» EXERCISE OBJECTIVE: Within the data below, state how many lines contain the string "spin". Provide the number only.

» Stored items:
....

Task: estimate the DFT-HSE06 result for Sr3NiRu2O9 (space group P-3c1, no. 165).
Answer: energy of formation -1.9 eV per atom

Task: estimate the DFT-r2SCAN result for YFeB4 (space group Cmmm) (no spin).
Answer: energy of formation -0.6 eV per atom

Q: What does PBE0 give for strontium bromoiodide (SrIBr) (space group P4/nmm, no. 129)?
A: The energy of formation is -2.1 eV per atom.

Q: What does DFT-r2SCAN give for Co6IrPd (space group Fm-3m)?
A: The energy of formation is 0.0 eV per atom.

Q: What does DFT-r2SCAN give for Sc5OsPb3 (space group P63/mcm)?
A: The energy of formation is -0.5 eV per atom.

Q: What does r2SCAN+rVV10 give for α-PbF2 (space group Pnma) (no spin)?
A: The energy of formation is -2.6 eV per atom.
As measured, PbF2 (orthorhombic, Pnma) has a formation enthalpy of -677 kJ/mol.

Q: What does r2SCAN+rVV10 give for barium fluosilicate (BaSiF6) (space group R-3, no. 148)?
A: The energy of formation is -3.9 eV per atom.
As measured, BaSiF6 (R-3m) has a formation enthalpy of -2894 kJ/mol (298 K).

Task: estimate the DFT-HSE06 result for Hf4Ta2O13 (space group P-1, no. 2).
Answer: energy of formation -3.4 eV per atom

....

» ANSWER BOX: 2